(WHAT YOU HAVE TO DO): Which lines run from the line with "0.86 W/m-K |" through the line with "ΔEf 4.82 eV |" in the entries below? Print them exactly, both ends included, and nothing more.

(DATASET ENTRIES):
*** Block opens ***

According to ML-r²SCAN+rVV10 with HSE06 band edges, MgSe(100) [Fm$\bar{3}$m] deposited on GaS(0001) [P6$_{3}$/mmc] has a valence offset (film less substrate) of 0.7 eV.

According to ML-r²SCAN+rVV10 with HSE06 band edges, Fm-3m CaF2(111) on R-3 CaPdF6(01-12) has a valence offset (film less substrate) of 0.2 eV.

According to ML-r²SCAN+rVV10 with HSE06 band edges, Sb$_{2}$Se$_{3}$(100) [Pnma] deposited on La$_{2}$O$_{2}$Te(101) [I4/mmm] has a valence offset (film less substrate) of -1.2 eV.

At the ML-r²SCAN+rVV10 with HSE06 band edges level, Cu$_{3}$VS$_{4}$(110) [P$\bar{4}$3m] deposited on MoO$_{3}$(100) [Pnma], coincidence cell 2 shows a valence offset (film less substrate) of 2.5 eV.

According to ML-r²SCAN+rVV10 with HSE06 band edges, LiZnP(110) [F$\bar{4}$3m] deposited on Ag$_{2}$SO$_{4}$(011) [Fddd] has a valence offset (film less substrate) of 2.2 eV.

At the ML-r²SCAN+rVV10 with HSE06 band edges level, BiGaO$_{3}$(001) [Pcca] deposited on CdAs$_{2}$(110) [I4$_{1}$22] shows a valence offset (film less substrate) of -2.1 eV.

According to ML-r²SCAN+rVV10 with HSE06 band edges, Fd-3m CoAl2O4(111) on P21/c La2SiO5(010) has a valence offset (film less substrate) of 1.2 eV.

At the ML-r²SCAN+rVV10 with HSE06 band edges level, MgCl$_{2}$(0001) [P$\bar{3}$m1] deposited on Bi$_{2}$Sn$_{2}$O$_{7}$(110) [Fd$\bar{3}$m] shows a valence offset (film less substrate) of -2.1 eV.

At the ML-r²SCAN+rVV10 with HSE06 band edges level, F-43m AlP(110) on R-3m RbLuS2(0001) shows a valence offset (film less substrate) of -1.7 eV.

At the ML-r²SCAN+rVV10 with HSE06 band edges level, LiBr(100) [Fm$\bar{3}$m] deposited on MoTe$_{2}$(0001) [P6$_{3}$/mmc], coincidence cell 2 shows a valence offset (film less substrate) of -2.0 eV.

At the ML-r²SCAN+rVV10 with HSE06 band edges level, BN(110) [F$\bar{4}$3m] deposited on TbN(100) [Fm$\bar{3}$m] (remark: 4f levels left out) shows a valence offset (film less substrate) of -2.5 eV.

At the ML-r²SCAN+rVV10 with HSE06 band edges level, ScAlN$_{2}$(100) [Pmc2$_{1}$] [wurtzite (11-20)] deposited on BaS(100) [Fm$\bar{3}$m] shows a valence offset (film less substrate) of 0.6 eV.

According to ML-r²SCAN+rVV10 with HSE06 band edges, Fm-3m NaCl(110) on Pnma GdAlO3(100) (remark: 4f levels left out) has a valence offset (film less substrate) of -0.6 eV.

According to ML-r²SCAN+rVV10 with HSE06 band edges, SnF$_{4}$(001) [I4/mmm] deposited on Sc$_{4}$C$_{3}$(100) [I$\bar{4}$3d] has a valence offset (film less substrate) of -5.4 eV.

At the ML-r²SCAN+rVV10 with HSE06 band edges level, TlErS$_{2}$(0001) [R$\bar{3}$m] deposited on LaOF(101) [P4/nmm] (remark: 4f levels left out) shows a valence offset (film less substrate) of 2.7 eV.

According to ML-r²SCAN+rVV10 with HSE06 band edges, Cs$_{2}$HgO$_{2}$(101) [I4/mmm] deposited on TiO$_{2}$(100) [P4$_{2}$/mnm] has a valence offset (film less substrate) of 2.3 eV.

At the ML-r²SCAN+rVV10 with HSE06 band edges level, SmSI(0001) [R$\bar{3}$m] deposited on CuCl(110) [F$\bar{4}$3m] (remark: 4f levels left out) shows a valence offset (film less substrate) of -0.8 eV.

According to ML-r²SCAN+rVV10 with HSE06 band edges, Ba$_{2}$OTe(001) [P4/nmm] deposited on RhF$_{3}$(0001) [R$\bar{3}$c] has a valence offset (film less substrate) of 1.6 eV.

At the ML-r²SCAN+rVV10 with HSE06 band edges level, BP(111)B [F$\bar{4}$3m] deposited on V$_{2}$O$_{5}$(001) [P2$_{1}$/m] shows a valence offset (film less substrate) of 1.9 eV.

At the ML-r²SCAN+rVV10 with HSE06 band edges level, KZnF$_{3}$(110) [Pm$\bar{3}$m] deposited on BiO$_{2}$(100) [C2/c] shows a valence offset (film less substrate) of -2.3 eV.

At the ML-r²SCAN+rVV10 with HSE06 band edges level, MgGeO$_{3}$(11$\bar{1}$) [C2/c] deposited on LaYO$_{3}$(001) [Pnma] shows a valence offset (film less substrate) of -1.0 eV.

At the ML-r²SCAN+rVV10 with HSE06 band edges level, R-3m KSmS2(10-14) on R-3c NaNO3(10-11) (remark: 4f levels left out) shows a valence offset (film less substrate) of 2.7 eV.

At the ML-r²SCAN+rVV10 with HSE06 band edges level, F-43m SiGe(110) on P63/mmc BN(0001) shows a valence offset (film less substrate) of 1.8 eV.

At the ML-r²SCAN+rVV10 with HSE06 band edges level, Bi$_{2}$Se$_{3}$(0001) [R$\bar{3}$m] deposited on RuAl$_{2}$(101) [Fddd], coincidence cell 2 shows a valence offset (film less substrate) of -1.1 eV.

*** Block closes ***
*** Block opens ***

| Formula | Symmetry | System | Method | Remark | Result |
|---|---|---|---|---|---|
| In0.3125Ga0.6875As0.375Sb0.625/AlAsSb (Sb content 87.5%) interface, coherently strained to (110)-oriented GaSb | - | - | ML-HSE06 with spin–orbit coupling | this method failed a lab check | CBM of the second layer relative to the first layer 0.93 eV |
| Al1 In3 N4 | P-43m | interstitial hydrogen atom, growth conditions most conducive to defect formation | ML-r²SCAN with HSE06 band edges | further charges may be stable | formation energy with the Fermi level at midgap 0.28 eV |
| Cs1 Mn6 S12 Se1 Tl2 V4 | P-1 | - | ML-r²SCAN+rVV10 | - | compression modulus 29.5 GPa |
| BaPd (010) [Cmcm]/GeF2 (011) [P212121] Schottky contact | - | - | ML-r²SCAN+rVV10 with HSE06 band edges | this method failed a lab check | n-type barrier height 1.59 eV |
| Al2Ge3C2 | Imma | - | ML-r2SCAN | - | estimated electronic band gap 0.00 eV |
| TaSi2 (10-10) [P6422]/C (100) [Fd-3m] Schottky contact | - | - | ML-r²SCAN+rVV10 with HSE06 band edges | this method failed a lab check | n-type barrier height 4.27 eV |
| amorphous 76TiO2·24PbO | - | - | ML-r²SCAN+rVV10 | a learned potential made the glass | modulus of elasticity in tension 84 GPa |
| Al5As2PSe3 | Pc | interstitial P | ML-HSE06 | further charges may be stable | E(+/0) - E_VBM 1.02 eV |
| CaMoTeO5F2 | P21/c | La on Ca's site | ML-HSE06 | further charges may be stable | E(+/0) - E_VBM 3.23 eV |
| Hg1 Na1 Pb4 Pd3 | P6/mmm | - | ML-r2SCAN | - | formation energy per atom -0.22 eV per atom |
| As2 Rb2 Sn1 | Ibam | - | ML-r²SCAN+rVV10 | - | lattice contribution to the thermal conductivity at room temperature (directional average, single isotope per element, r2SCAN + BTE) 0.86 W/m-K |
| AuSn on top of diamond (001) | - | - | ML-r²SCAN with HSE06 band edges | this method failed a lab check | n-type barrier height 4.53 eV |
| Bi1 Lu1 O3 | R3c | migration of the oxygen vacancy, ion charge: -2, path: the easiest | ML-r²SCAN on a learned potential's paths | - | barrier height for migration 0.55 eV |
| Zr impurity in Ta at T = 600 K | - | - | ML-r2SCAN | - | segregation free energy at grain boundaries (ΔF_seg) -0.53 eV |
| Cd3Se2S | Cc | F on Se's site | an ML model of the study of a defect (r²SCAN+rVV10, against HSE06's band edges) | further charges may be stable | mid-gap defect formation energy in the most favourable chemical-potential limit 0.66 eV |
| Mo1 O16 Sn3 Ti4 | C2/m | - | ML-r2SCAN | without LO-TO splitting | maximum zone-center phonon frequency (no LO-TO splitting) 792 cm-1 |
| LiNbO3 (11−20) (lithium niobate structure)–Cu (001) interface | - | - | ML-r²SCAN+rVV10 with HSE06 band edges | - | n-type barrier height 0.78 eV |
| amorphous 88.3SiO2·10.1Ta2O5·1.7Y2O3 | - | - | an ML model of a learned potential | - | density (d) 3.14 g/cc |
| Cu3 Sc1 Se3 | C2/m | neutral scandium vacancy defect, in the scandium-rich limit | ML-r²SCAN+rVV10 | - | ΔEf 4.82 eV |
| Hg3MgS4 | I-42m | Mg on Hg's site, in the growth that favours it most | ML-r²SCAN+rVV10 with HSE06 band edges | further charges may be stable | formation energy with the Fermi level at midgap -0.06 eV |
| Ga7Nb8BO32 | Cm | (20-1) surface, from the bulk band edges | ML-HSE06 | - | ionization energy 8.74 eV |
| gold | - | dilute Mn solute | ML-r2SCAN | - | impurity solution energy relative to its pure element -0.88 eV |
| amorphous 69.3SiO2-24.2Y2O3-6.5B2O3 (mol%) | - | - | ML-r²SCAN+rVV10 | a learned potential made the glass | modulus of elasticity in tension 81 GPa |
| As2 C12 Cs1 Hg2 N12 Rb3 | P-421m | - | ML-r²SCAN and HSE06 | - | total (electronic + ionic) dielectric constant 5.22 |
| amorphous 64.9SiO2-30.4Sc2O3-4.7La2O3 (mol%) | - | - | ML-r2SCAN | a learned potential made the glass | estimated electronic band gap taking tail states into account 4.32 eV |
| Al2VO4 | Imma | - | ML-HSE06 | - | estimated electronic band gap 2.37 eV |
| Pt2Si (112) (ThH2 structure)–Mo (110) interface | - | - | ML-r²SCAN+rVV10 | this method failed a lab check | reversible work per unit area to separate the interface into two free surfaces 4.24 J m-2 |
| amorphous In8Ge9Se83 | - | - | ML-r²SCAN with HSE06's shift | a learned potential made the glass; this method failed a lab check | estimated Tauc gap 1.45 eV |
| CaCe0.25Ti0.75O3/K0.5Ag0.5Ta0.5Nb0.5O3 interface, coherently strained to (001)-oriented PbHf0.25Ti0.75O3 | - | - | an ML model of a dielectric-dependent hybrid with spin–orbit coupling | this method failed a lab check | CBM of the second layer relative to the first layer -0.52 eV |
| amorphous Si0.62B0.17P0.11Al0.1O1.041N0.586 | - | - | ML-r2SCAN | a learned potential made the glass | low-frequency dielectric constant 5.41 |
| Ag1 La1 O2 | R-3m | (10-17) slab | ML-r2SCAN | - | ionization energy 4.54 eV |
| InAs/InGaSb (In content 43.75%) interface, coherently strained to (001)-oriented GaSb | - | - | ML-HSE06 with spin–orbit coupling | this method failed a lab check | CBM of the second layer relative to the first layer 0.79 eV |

*** Block closes ***

(ANSWER TO THE PROBLEM):
| As2 Rb2 Sn1 | Ibam | - | ML-r²SCAN+rVV10 | - | lattice contribution to the thermal conductivity at room temperature (directional average, single isotope per element, r2SCAN + BTE) 0.86 W/m-K |
| AuSn on top of diamond (001) | - | - | ML-r²SCAN with HSE06 band edges | this method failed a lab check | n-type barrier height 4.53 eV |
| Bi1 Lu1 O3 | R3c | migration of the oxygen vacancy, ion charge: -2, path: the easiest | ML-r²SCAN on a learned potential's paths | - | barrier height for migration 0.55 eV |
| Zr impurity in Ta at T = 600 K | - | - | ML-r2SCAN | - | segregation free energy at grain boundaries (ΔF_seg) -0.53 eV |
| Cd3Se2S | Cc | F on Se's site | an ML model of the study of a defect (r²SCAN+rVV10, against HSE06's band edges) | further charges may be stable | mid-gap defect formation energy in the most favourable chemical-potential limit 0.66 eV |
| Mo1 O16 Sn3 Ti4 | C2/m | - | ML-r2SCAN | without LO-TO splitting | maximum zone-center phonon frequency (no LO-TO splitting) 792 cm-1 |
| LiNbO3 (11−20) (lithium niobate structure)–Cu (001) interface | - | - | ML-r²SCAN+rVV10 with HSE06 band edges | - | n-type barrier height 0.78 eV |
| amorphous 88.3SiO2·10.1Ta2O5·1.7Y2O3 | - | - | an ML model of a learned potential | - | density (d) 3.14 g/cc |
| Cu3 Sc1 Se3 | C2/m | neutral scandium vacancy defect, in the scandium-rich limit | ML-r²SCAN+rVV10 | - | ΔEf 4.82 eV |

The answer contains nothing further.